§ Work item:
If a line holds the word "formation", copy it from the entries.

======== Material for the task ========

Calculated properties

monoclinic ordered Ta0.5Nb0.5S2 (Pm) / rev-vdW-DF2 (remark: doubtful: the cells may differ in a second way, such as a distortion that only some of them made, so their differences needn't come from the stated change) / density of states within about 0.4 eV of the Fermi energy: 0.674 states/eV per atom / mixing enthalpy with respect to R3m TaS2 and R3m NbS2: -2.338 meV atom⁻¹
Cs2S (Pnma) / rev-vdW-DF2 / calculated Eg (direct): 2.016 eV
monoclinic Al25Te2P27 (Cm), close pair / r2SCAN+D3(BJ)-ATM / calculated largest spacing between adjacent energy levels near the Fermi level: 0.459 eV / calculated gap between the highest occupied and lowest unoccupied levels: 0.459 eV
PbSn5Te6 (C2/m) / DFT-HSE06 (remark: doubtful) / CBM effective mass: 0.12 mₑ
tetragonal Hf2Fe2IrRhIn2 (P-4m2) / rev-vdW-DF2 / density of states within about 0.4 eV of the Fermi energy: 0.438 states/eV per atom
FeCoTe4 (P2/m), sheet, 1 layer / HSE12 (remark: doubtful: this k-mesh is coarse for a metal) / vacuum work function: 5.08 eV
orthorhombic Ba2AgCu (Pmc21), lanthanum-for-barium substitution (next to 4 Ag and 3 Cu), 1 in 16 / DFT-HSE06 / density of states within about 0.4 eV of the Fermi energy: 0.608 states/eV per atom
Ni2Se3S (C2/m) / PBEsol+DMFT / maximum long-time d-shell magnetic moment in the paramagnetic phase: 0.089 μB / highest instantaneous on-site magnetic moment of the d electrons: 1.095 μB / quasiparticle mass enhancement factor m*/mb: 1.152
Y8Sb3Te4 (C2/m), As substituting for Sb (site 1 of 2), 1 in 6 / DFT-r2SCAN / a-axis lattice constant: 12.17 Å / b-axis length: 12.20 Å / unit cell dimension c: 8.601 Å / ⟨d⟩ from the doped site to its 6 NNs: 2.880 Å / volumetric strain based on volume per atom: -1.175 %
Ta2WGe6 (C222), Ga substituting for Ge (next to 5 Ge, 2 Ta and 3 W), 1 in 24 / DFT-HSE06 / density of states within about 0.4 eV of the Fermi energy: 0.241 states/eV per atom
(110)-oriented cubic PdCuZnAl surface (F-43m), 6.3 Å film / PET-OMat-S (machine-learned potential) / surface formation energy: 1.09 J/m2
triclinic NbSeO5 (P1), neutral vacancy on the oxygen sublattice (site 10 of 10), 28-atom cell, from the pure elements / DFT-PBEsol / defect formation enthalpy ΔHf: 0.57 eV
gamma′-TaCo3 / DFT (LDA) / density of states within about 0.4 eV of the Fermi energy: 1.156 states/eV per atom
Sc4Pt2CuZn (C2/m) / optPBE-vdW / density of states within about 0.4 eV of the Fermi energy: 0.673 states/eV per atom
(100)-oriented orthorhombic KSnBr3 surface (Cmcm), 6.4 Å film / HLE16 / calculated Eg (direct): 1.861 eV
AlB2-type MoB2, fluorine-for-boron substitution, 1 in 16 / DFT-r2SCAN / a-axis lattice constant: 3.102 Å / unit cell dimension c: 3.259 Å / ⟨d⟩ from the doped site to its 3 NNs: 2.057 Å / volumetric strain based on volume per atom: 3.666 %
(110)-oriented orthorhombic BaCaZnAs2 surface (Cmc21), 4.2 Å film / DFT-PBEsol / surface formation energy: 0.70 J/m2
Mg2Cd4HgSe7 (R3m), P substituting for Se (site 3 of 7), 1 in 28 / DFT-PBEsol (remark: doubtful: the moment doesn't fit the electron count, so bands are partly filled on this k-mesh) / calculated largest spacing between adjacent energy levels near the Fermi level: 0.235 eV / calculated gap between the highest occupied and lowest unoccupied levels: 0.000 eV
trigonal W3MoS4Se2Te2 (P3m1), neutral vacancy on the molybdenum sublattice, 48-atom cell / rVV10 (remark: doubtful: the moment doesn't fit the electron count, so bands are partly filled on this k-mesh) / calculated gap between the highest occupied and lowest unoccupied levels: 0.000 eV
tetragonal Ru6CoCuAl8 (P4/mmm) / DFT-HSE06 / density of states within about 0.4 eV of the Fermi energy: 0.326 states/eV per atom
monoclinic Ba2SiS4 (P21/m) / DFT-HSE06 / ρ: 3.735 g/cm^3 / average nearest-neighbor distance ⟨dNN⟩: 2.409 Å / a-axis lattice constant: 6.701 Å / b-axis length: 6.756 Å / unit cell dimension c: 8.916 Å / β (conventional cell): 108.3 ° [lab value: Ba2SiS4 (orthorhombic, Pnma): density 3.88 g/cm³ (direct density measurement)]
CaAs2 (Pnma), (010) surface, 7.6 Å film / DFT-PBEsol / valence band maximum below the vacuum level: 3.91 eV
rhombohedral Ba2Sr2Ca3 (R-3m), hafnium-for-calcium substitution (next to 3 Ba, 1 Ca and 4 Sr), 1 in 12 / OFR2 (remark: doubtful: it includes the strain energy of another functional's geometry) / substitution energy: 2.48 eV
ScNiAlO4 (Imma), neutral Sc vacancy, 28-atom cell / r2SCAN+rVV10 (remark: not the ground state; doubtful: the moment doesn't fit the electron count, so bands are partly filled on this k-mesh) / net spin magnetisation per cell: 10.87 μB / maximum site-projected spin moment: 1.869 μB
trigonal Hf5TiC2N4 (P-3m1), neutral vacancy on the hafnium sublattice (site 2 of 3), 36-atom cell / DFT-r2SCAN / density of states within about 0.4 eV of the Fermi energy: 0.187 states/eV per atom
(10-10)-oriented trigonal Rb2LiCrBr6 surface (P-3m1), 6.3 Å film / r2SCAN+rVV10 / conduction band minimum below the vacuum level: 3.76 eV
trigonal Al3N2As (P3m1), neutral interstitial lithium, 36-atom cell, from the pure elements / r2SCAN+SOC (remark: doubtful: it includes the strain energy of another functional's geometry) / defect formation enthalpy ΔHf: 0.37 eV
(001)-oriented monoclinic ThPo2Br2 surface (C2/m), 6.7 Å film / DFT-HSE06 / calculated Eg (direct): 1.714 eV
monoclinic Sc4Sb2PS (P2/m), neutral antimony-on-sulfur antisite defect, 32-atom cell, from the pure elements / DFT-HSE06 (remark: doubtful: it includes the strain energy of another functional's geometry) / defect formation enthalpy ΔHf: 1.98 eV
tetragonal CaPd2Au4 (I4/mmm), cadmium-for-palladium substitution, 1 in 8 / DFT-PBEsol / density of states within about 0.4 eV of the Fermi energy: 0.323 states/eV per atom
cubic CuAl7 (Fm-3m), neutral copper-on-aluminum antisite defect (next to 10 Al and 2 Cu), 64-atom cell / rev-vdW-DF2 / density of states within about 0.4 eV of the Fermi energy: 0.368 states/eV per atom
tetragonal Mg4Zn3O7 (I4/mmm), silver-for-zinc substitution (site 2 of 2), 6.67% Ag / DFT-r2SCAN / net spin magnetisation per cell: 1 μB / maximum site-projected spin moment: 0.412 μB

========

§ Reply:
(110)-oriented cubic PdCuZnAl surface (F-43m), 6.3 Å film / PET-OMat-S (machine-learned potential) / surface formation energy: 1.09 J/m2
triclinic NbSeO5 (P1), neutral vacancy on the oxygen sublattice (site 10 of 10), 28-atom cell, from the pure elements / DFT-PBEsol / defect formation enthalpy ΔHf: 0.57 eV
(110)-oriented orthorhombic BaCaZnAs2 surface (Cmc21), 4.2 Å film / DFT-PBEsol / surface formation energy: 0.70 J/m2
trigonal Al3N2As (P3m1), neutral interstitial lithium, 36-atom cell, from the pure elements / r2SCAN+SOC (remark: doubtful: it includes the strain energy of another functional's geometry) / defect formation enthalpy ΔHf: 0.37 eV
monoclinic Sc4Sb2PS (P2/m), neutral antimony-on-sulfur antisite defect, 32-atom cell, from the pure elements / DFT-HSE06 (remark: doubtful: it includes the strain energy of another functional's geometry) / defect formation enthalpy ΔHf: 1.98 eV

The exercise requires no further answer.